▶ What to do
Write out the entries once more, exactly as they appear.

▶ Data extract
Simulation summary

| Compound | Symmetry | System | Theory | Remark | Result |
|---|---|---|---|---|---|
| PtSn₂S₅Se | - | neutral V(S) (site 3 of 5) in a sheet, periodic cell with 27 atoms | hybrid DFT (HSE06) | doubtful | IP 6.11 eV |
| Sn₄GeSi₇ | P1, No. 1 | Bi(Sn) (site 2 of 4), 1 out of 12 | DFT (PBEsol) | - | substitution energy E_sub 0.76 eV |
| ZnRh₂Ir | I4/mmm, No. 139 | (100) surface, thickness t = 3.8 Å | PBEsol+DMFT | - | largest long-lived d-shell local moment in the paramagnetic state 0.155 μB; largest instantaneous d-electron local moment 1.264 μB; quasiparticle mass enhancement 1.166 |
| Li₂GeZrSe₄ | P2/m, No. 10 | P(Se) (next to 1 Ge, 3 Li and 2 Zr), 1 out of 16 | r2SCAN+SOC | doubtful: it includes the strain energy of another functional's geometry | substitution energy E_sub 1.41 eV |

▶ Result of this task
Simulation summary

| Compound | Symmetry | System | Theory | Remark | Result |
|---|---|---|---|---|---|
| PtSn₂S₅Se | - | neutral V(S) (site 3 of 5) in a sheet, periodic cell with 27 atoms | hybrid DFT (HSE06) | doubtful | IP 6.11 eV |
| Sn₄GeSi₇ | P1, No. 1 | Bi(Sn) (site 2 of 4), 1 out of 12 | DFT (PBEsol) | - | substitution energy E_sub 0.76 eV |
| ZnRh₂Ir | I4/mmm, No. 139 | (100) surface, thickness t = 3.8 Å | PBEsol+DMFT | - | largest long-lived d-shell local moment in the paramagnetic state 0.155 μB; largest instantaneous d-electron local moment 1.264 μB; quasiparticle mass enhancement 1.166 |
| Li₂GeZrSe₄ | P2/m, No. 10 | P(Se) (next to 1 Ge, 3 Li and 2 Zr), 1 out of 16 | r2SCAN+SOC | doubtful: it includes the strain energy of another functional's geometry | substitution energy E_sub 1.41 eV |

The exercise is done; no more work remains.